## Task objective
Would you repeat exactly the part of the listing below that runs from the line containing "Mo 7.051 18.336 8.947" down to the line containing "Te 5.307 11.239 10.752", inclusive, and nothing else?
────────
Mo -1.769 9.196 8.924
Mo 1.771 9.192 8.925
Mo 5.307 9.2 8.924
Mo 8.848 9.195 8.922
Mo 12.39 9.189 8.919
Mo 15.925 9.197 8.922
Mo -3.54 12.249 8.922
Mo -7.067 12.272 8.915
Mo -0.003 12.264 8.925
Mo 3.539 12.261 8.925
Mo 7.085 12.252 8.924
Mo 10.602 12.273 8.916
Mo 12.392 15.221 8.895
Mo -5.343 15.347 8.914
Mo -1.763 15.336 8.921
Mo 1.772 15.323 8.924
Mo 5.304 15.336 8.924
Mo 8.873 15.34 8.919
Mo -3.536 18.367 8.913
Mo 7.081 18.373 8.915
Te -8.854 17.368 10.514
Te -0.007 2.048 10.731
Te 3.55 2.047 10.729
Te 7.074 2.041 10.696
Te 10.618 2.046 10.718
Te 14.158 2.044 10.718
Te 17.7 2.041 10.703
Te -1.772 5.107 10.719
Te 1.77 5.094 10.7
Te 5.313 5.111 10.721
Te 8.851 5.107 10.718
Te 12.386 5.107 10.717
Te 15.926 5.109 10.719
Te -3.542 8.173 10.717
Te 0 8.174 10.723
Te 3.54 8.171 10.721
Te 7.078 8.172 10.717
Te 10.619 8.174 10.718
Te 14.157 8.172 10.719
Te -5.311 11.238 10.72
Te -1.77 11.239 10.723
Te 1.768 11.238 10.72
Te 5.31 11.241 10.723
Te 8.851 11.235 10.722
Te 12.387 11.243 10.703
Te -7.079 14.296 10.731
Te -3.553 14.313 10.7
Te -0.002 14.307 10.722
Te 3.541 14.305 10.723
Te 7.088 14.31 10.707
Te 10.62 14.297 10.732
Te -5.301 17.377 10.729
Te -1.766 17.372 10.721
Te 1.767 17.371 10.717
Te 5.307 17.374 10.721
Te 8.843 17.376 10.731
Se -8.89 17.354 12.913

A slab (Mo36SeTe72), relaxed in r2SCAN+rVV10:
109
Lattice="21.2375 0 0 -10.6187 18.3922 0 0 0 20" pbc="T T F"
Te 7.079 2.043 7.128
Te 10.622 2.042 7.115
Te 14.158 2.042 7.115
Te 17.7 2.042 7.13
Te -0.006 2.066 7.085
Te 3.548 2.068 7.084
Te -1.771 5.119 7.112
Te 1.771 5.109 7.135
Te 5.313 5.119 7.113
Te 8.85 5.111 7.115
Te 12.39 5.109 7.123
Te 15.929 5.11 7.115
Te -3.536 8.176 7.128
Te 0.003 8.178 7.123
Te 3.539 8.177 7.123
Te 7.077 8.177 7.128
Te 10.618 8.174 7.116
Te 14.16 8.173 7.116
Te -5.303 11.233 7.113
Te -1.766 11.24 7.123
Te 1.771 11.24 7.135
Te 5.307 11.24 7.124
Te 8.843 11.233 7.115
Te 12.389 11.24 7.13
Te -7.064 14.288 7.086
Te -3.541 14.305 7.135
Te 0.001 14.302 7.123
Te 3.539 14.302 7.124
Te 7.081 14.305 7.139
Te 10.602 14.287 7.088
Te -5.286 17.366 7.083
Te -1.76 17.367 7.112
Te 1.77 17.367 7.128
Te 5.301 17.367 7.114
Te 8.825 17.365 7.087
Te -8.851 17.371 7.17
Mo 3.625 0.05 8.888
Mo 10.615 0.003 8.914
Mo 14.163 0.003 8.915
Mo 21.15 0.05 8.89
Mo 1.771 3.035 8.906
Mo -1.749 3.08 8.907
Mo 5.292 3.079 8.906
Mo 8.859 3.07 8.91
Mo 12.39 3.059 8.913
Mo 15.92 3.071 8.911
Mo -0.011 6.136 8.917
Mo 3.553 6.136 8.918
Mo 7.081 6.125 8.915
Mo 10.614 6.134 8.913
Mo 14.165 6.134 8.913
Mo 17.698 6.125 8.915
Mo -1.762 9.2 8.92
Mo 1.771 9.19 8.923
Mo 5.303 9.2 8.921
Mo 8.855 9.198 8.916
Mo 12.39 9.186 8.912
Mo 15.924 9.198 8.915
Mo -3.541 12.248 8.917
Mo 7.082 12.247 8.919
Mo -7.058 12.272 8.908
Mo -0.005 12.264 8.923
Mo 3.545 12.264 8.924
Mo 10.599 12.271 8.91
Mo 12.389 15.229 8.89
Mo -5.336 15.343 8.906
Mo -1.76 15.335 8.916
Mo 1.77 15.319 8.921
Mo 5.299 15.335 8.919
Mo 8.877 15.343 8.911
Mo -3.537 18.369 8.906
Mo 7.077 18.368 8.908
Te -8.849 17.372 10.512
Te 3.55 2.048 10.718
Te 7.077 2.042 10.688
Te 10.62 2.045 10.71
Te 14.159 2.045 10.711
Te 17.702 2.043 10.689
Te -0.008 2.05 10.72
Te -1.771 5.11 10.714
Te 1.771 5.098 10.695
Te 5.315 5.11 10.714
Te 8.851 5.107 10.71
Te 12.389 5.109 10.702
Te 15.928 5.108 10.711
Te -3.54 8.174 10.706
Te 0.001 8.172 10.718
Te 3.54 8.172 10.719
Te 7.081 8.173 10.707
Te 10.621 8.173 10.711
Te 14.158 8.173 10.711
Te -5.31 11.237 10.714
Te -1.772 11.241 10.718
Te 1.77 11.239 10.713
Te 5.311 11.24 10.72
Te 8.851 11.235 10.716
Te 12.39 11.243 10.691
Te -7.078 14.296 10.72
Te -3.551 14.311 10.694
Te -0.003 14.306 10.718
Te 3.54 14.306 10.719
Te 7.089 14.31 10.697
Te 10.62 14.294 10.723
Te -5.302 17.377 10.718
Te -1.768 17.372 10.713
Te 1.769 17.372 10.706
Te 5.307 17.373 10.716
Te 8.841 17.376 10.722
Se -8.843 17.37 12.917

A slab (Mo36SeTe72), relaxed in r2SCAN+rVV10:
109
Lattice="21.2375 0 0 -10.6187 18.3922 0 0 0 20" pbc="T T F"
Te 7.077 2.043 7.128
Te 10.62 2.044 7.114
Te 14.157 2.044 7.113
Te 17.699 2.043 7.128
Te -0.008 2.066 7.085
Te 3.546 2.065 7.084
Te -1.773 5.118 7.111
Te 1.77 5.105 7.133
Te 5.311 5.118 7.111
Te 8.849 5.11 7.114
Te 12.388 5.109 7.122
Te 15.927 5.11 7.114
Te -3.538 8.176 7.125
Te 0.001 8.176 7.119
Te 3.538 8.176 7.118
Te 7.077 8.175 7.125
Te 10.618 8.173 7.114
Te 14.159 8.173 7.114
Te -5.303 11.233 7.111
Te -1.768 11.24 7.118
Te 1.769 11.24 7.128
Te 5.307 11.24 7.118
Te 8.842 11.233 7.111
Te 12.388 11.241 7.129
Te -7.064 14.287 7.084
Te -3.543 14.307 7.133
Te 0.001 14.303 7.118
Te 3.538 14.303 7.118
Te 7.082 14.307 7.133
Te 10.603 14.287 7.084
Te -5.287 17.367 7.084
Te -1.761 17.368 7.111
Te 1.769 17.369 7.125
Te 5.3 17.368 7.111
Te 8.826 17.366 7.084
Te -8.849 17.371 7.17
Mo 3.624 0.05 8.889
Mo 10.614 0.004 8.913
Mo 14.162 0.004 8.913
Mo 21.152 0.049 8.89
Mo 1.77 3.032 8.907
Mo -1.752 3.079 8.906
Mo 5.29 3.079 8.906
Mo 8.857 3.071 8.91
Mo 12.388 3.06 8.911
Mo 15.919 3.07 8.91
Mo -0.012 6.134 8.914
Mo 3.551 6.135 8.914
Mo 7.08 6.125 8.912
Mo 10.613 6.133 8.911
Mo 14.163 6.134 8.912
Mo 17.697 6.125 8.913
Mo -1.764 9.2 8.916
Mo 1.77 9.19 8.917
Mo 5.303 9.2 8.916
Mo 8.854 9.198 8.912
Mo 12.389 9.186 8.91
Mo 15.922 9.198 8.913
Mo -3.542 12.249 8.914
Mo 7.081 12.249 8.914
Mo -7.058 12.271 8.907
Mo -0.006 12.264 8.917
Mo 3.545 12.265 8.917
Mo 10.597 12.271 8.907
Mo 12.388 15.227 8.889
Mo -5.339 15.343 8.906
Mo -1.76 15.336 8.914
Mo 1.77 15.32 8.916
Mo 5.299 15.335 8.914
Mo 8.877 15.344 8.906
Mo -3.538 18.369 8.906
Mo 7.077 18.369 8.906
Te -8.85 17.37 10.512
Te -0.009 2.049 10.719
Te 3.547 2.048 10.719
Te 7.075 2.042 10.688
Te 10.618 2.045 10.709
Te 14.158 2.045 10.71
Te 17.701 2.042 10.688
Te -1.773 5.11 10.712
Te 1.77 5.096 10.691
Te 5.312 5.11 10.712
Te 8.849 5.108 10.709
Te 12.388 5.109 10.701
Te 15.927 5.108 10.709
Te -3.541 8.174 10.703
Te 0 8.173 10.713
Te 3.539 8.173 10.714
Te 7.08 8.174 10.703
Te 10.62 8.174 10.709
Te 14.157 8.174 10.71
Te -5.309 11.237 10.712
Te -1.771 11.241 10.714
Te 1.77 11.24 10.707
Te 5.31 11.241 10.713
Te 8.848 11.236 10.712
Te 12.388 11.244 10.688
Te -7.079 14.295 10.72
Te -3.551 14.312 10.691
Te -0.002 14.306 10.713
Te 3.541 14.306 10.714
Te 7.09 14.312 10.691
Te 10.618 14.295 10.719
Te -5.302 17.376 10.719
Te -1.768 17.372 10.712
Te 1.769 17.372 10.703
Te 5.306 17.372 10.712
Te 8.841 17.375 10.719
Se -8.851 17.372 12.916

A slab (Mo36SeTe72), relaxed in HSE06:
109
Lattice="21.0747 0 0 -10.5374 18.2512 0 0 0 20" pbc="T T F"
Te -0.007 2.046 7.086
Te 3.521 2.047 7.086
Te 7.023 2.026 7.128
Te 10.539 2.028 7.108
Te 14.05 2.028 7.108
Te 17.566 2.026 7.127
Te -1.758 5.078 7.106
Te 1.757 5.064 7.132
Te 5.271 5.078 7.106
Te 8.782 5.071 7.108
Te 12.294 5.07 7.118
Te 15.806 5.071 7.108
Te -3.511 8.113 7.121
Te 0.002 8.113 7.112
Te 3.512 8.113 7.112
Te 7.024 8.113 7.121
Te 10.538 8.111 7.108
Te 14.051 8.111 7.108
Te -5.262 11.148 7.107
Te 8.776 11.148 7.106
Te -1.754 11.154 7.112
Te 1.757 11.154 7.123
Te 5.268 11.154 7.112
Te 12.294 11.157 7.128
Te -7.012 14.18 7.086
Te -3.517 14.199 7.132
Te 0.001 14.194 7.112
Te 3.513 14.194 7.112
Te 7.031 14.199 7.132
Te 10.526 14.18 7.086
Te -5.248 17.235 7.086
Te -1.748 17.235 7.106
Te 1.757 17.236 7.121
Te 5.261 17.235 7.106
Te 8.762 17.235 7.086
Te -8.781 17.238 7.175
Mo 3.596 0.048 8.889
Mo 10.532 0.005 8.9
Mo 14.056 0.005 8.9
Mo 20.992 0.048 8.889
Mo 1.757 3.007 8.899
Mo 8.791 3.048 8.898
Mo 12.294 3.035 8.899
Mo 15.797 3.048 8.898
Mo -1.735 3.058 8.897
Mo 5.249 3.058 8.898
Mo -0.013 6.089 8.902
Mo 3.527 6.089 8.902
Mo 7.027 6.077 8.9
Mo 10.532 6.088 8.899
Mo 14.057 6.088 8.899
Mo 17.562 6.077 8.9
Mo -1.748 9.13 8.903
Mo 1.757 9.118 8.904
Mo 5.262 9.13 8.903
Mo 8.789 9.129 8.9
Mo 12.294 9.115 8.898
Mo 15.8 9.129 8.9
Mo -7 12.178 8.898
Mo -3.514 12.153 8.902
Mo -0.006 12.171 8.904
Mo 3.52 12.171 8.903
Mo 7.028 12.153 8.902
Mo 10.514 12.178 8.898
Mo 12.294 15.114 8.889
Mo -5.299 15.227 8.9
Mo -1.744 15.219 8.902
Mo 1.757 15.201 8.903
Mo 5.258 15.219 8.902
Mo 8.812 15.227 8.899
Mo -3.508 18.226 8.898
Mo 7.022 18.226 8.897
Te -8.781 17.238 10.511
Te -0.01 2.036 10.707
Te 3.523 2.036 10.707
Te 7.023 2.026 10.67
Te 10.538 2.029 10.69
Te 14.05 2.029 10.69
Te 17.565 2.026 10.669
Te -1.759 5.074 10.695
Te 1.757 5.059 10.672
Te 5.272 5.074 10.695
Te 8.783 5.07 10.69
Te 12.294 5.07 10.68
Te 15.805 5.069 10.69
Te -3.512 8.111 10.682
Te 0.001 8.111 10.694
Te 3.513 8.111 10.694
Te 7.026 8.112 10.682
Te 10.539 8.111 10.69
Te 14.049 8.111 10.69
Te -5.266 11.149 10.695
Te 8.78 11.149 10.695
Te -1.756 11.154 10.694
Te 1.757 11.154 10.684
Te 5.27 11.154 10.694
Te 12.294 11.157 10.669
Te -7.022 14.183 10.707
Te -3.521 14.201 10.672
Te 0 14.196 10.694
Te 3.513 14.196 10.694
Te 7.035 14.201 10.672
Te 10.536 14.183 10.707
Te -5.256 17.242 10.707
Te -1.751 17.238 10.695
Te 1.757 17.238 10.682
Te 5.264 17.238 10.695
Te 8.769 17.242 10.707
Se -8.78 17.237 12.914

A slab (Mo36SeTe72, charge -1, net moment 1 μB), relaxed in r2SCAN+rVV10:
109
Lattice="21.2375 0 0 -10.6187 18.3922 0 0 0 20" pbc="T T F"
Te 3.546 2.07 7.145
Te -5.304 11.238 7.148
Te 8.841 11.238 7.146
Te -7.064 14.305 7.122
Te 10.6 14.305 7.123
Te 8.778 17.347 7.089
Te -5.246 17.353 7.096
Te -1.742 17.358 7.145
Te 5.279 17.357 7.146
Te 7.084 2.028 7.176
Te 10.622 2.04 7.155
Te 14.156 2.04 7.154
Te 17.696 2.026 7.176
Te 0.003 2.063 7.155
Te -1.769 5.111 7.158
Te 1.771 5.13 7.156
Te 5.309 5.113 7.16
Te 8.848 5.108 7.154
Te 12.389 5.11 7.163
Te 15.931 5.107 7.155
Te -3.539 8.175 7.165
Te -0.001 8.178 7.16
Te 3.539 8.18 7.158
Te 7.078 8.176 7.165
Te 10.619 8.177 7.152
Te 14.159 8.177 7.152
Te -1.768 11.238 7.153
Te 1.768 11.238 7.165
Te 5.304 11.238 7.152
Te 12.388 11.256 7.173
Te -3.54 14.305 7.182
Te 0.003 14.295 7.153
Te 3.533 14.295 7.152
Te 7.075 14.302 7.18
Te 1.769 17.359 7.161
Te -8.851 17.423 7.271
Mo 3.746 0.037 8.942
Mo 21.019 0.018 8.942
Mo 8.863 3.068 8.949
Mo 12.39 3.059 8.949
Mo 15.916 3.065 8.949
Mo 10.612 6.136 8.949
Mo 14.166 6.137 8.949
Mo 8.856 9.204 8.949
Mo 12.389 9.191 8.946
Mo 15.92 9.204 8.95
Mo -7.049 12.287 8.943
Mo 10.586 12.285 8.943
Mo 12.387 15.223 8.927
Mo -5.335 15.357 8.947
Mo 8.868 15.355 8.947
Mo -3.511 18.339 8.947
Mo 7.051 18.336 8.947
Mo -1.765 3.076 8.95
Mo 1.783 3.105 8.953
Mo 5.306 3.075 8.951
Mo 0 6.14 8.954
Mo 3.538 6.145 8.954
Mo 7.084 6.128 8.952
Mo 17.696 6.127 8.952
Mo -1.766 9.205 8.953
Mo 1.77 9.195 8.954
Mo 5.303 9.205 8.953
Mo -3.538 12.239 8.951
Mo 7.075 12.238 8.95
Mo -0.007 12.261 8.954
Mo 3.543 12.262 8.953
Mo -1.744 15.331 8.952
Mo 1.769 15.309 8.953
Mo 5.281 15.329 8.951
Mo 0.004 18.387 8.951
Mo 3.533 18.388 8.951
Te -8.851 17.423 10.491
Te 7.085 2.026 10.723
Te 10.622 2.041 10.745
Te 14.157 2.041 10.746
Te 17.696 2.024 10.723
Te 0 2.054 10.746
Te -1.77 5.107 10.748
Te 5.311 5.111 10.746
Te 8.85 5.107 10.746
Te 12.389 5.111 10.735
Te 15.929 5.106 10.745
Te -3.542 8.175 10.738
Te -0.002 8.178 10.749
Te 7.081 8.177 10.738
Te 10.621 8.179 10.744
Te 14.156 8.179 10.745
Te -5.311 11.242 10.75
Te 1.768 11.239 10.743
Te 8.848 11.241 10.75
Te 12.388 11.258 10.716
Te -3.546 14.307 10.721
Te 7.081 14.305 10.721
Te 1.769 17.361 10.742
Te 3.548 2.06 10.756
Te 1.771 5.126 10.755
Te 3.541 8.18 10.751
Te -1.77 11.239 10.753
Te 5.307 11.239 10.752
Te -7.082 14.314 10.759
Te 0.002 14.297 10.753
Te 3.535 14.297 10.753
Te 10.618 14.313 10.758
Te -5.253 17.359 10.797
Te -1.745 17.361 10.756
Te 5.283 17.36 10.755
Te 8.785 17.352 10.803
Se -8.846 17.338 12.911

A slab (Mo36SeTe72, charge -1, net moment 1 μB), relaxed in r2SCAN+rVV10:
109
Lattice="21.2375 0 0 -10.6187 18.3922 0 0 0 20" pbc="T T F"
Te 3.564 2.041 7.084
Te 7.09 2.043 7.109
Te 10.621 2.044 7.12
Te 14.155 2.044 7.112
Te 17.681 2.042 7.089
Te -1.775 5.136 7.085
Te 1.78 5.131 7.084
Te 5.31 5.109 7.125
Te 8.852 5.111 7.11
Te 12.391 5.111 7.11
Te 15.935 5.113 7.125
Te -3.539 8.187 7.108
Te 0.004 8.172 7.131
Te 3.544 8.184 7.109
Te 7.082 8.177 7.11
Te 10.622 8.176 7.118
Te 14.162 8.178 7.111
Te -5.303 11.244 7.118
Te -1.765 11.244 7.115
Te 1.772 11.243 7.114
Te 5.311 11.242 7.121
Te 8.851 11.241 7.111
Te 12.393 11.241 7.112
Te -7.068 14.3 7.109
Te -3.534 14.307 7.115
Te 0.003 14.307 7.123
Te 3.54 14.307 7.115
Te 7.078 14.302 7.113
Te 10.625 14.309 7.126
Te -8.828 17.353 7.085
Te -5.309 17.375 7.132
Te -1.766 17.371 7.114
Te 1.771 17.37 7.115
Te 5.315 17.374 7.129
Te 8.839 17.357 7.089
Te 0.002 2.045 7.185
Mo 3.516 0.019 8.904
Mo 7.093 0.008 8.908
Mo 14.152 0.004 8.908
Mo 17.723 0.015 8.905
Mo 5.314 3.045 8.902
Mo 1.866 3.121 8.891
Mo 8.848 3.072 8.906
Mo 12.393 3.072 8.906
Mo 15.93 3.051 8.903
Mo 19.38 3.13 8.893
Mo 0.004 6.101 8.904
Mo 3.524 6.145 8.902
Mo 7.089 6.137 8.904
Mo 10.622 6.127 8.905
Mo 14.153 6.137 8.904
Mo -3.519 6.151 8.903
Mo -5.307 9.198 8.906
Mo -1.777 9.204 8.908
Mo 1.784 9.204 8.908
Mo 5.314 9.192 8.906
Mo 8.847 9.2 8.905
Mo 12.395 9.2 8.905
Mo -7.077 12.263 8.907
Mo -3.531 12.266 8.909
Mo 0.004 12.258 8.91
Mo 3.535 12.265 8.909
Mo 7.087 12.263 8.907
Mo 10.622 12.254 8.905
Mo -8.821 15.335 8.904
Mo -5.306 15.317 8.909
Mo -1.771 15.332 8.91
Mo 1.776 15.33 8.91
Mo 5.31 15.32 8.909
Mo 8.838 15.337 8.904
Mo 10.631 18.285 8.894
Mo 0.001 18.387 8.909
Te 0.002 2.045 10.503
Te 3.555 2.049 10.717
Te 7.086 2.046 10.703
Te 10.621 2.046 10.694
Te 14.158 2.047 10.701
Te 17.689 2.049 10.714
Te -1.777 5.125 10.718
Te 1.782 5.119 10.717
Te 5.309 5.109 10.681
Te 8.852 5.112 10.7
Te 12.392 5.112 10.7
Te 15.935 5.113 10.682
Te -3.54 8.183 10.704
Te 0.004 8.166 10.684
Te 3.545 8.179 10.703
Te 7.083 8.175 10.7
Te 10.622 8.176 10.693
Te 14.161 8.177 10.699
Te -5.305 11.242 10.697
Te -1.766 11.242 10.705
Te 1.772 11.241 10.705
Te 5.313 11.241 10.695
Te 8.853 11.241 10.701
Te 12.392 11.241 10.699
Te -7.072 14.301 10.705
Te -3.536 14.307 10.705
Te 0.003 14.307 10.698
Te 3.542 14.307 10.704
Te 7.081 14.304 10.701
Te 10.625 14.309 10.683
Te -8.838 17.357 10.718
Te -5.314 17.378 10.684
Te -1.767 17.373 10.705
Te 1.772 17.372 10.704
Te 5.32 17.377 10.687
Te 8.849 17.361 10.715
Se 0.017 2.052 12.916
────────
## Final answer
Mo 7.051 18.336 8.947
Mo -1.765 3.076 8.95
Mo 1.783 3.105 8.953
Mo 5.306 3.075 8.951
Mo 0 6.14 8.954
Mo 3.538 6.145 8.954
Mo 7.084 6.128 8.952
Mo 17.696 6.127 8.952
Mo -1.766 9.205 8.953
Mo 1.77 9.195 8.954
Mo 5.303 9.205 8.953
Mo -3.538 12.239 8.951
Mo 7.075 12.238 8.95
Mo -0.007 12.261 8.954
Mo 3.543 12.262 8.953
Mo -1.744 15.331 8.952
Mo 1.769 15.309 8.953
Mo 5.281 15.329 8.951
Mo 0.004 18.387 8.951
Mo 3.533 18.388 8.951
Te -8.851 17.423 10.491
Te 7.085 2.026 10.723
Te 10.622 2.041 10.745
Te 14.157 2.041 10.746
Te 17.696 2.024 10.723
Te 0 2.054 10.746
Te -1.77 5.107 10.748
Te 5.311 5.111 10.746
Te 8.85 5.107 10.746
Te 12.389 5.111 10.735
Te 15.929 5.106 10.745
Te -3.542 8.175 10.738
Te -0.002 8.178 10.749
Te 7.081 8.177 10.738
Te 10.621 8.179 10.744
Te 14.156 8.179 10.745
Te -5.311 11.242 10.75
Te 1.768 11.239 10.743
Te 8.848 11.241 10.75
Te 12.388 11.258 10.716
Te -3.546 14.307 10.721
Te 7.081 14.305 10.721
Te 1.769 17.361 10.742
Te 3.548 2.06 10.756
Te 1.771 5.126 10.755
Te 3.541 8.18 10.751
Te -1.77 11.239 10.753
Te 5.307 11.239 10.752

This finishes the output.